▶ **Task requirements**
If a line in the data below includes the string "hybrid", please return a copy of it.

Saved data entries

━━━

DFT results

DFT (r2SCAN) predicts that Ce<sub>2</sub>MgCu<sub>2</sub> [P4/mbm] has a ρ of 6.12 g/cm3, an energy above the convex hull of competing phases of -6 meV per atom, an E<sub>coh</sub> per atom of 3.61 eV atom⁻¹ and an electronic density of states at the Fermi level N(E<sub>F</sub>) of 0.97 per eV per atom.
DFT (r2SCAN) predicts that SmCuAl [P-62m] has a ρ of 6.74 g/cm3, an energy above the convex hull of competing phases of -31 meV per atom and an electronic density of states at the Fermi level N(E<sub>F</sub>) of 0.63 per eV per atom.
DFT (r2SCAN) predicts that Ho2CoC [Immm] has a ρ of 8.34 g/cm3 and an electronic density of states at the Fermi level N(E<sub>F</sub>) of 0.61 per eV per atom.
DFT (r2SCAN) gives LaZnSbO [P4/nmm] a ρ of 6.62 g/cm3, an energy above the convex hull of competing phases of -69 meV per atom and an E<sub>coh</sub> per atom of 4.63 eV atom⁻¹.
r2SCAN+rVV10 gives AgInTeSe [Cc] a ρ of 5.86 g/cm3, an energy above the convex hull of competing phases of 7 meV per atom and an E<sub>coh</sub> per atom of 3.16 eV atom⁻¹.
DFT (r2SCAN) gives DyNiIn [P-62m] a ρ of 9.40 g/cm3, an energy above the convex hull of competing phases of 5 meV per atom and an electronic density of states at the Fermi level N(E<sub>F</sub>) of 0.91 per eV per atom.
r2SCAN+rVV10 gives Bi<sub>2</sub>TeS<sub>2</sub> [R3m] a ρ of 7.03 g/cm3, an energy above the convex hull of competing phases of 21 meV per atom and an E<sub>coh</sub> per atom of 3.13 eV atom⁻¹.
DFT (r2SCAN) gives K<sub>2</sub>PbIn<sub>2</sub>O<sub>6</sub> [C2/m] a ρ of 5.74 g/cm3, an energy above the convex hull of competing phases of -11 meV per atom and an E<sub>coh</sub> per atom of 4.00 eV atom⁻¹.
DFT (r2SCAN) gives Ba<sub>3</sub>Bi<sub>5</sub>O<sub>12</sub> [Ia-3d] a ρ of 7.38 g/cm3, an energy above the convex hull of competing phases of 120 meV per atom, an E<sub>coh</sub> per atom of 4.28 eV atom⁻¹ and an electronic density of states at the Fermi level N(E<sub>F</sub>) of 0.32 per eV per atom.
DFT (r2SCAN) predicts that Sr<sub>3</sub>Ga<sub>2</sub>As<sub>4</sub> [C2/c] has a ρ of 4.78 g/cm3, an energy above the convex hull of competing phases of -6 meV per atom and an E<sub>coh</sub> per atom of 3.56 eV atom⁻¹. Experimentally, it has a density of 4.847 g/cm³ (single crystal, 200 K, calculated from X-ray cell).
r2SCAN+rVV10 gives Li<sub>2</sub>ZnS<sub>2</sub> [P3m1] a ρ of 2.93 g/cm3, an energy above the convex hull of competing phases of 40 meV per atom and an E<sub>coh</sub> per atom of 3.47 eV atom⁻¹.
r2SCAN+rVV10 gives ZnTe [F-43m] a ρ of 5.70 g/cm3, an energy above the convex hull of competing phases of -363 meV per atom and an E<sub>coh</sub> per atom of 2.63 eV atom⁻¹. As measured, it has a density of 5.7 g/cm³ (zincblende) and a cohesive energy of 2.31 eV per atom (Born-Haber cycle).
hybrid DFT (HSE06) gives Er<sub>2</sub>Te<sub>4</sub>O<sub>11</sub> [C2/c] a ρ of 6.91 g/cm3 and an energy above the convex hull of competing phases of -1 meV per atom.
DFT (r2SCAN) gives Ag2 Pr1 Si2 [I4/mmm] a ρ of 7.09 g/cm3, an energy above the convex hull of competing phases of -28 meV per atom and an electronic density of states at the Fermi level N(E<sub>F</sub>) of 0.22 per eV per atom.
DFT (r2SCAN) predicts that MnFeGa [P4/nmm] has a ρ of 7.50 g/cm3, an energy above the convex hull of competing phases of 57 meV per atom, an E<sub>coh</sub> per atom of 3.69 eV atom⁻¹ and an electronic density of states at the Fermi level N(E<sub>F</sub>) of 0.35 per eV per atom.
r2SCAN+rVV10 gives Ca5As4P4 [C2/m] a ρ of 3.38 g/cm3, an energy above the convex hull of competing phases of -4 meV per atom and an E<sub>coh</sub> per atom of 3.94 eV atom⁻¹.
r2SCAN+rVV10 predicts that BaRh<sub>2</sub> [Fd-3m] has a ρ of 9.52 g/cm3, an energy above the convex hull of competing phases of -1 meV per atom, an E<sub>coh</sub> per atom of 4.75 eV atom⁻¹ and an electronic density of states at the Fermi level N(E<sub>F</sub>) of 0.79 per eV per atom.
vdW-DF-cx gives Li<sub>4</sub>Pd<sub>3</sub> [I4/mmm] a ρ of 6.18 g/cm3, an energy above the convex hull of competing phases of 27 meV per atom and an electronic density of states at the Fermi level N(E<sub>F</sub>) of 0.24 per eV per atom.
r2SCAN+U predicts that Lu<sub>2</sub>V<sub>2</sub>O<sub>7</sub> [P-1] has a ρ of 6.10 g/cm3 and an energy above the convex hull of competing phases of 58 meV per atom.
HSEsol gives Ge<sub>5</sub>Te<sub>6</sub> [R-3m] a ρ of 6.47 g/cm3 and an energy above the convex hull of competing phases of 27 meV per atom.
hybrid DFT (HSE06) predicts that KGaTe [Imma] has a ρ of 3.42 g/cm3.
DFT (r2SCAN) predicts that LiCa<sub>2</sub>FeN<sub>2</sub> [P4<sub>2</sub>/mnm] has a ρ of 3.01 g/cm3, an energy above the convex hull of competing phases of 1 meV per atom and an E<sub>coh</sub> per atom of 4.09 eV atom⁻¹.
r2SCAN+rVV10 gives LiHgCl<sub>3</sub> [Pnma] a ρ of 4.46 g/cm3, an energy above the convex hull of competing phases of 67 meV per atom and an E<sub>coh</sub> per atom of 2.55 eV atom⁻¹.
DFT (r2SCAN) gives Ca<sub>4</sub>Hg<sub>3</sub>Bi [I4/mmm] a ρ of 7.28 g/cm3, an energy above the convex hull of competing phases of 13 meV per atom, an E<sub>coh</sub> per atom of 2.22 eV atom⁻¹ and an electronic density of states at the Fermi level N(E<sub>F</sub>) of 0.32 per eV per atom.
DFT (r2SCAN) predicts that YZnPO [R-3m] has a ρ of 5.09 g/cm3, an energy above the convex hull of competing phases of -38 meV per atom and an E<sub>coh</sub> per atom of 5.04 eV atom⁻¹.
r2SCAN+U predicts that GeVO<sub>4</sub> [I4<sub>1</sub>md] has a ρ of 5.43 g/cm3 and an energy above the convex hull of competing phases of -1 meV per atom.
DFT (r2SCAN) gives Li<sub>2</sub>SrZn<sub>2</sub>Si<sub>2</sub> [R-3m] a ρ of 3.70 g/cm3, an energy above the convex hull of competing phases of 124 meV per atom, an E<sub>coh</sub> per atom of 2.76 eV atom⁻¹ and an electronic density of states at the Fermi level N(E<sub>F</sub>) of 0.13 per eV per atom.
r2SCAN+rVV10 predicts that rock-salt SrS has a ρ of 3.65 g/cm3, an energy above the convex hull of competing phases of -387 meV per atom and an E<sub>coh</sub> per atom of 4.99 eV atom⁻¹. Experiment gives SrS (Fm-3m) a density of 3.7 g/cm³ (NaCl type) and a cohesive energy of 4.65 eV per atom (from formation heats).
DFT (r2SCAN) predicts that TaV<sub>2</sub>W<sub>2</sub>Si<sub>10</sub> [P6<sub>2</sub>22] has a ρ of 7.77 g/cm3, an energy above the convex hull of competing phases of 34 meV per atom, an E<sub>coh</sub> per atom of 5.70 eV atom⁻¹ and an electronic density of states at the Fermi level N(E<sub>F</sub>) of 0.37 per eV per atom.
r2SCAN+rVV10 predicts that rock-salt HgTe [Fm-3m] has a ρ of 9.87 g/cm3, an energy above the convex hull of competing phases of 94 meV per atom, an E<sub>coh</sub> per atom of 1.69 eV atom⁻¹ and an electronic density of states at the Fermi level N(E<sub>F</sub>) of 0.60 per eV per atom. As measured, HgTe (F-43m) has a cohesive energy of 1.64 eV per atom. As measured, HgTe (coloradoite, F-43m) has a density of 8.0855 g/cm³ (X-ray).
DFT (r2SCAN) gives Sc<sub>3</sub>S<sub>2</sub> [R-3m] a ρ of 3.38 g/cm3, an energy above the convex hull of competing phases of 8 meV per atom, an E<sub>coh</sub> per atom of 5.29 eV atom⁻¹ and an electronic density of states at the Fermi level N(E<sub>F</sub>) of 0.56 per eV per atom.
DFT (r2SCAN) predicts that Pd5Si [C2/m] has a ρ of 10.65 g/cm3, an energy above the convex hull of competing phases of 9 meV per atom, an E<sub>coh</sub> per atom of 4.60 eV atom⁻¹ and an electronic density of states at the Fermi level N(E<sub>F</sub>) of 0.47 per eV per atom. Experimentally, Pd5Si (monoclinic, P21) has a density of 10.76 g/cm³ (calculated from X-ray cell).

━━━

▶ **Task solution**
hybrid DFT (HSE06) gives Er<sub>2</sub>Te<sub>4</sub>O<sub>11</sub> [C2/c] a ρ of 6.91 g/cm3 and an energy above the convex hull of competing phases of -1 meV per atom.
hybrid DFT (HSE06) predicts that KGaTe [Imma] has a ρ of 3.42 g/cm3.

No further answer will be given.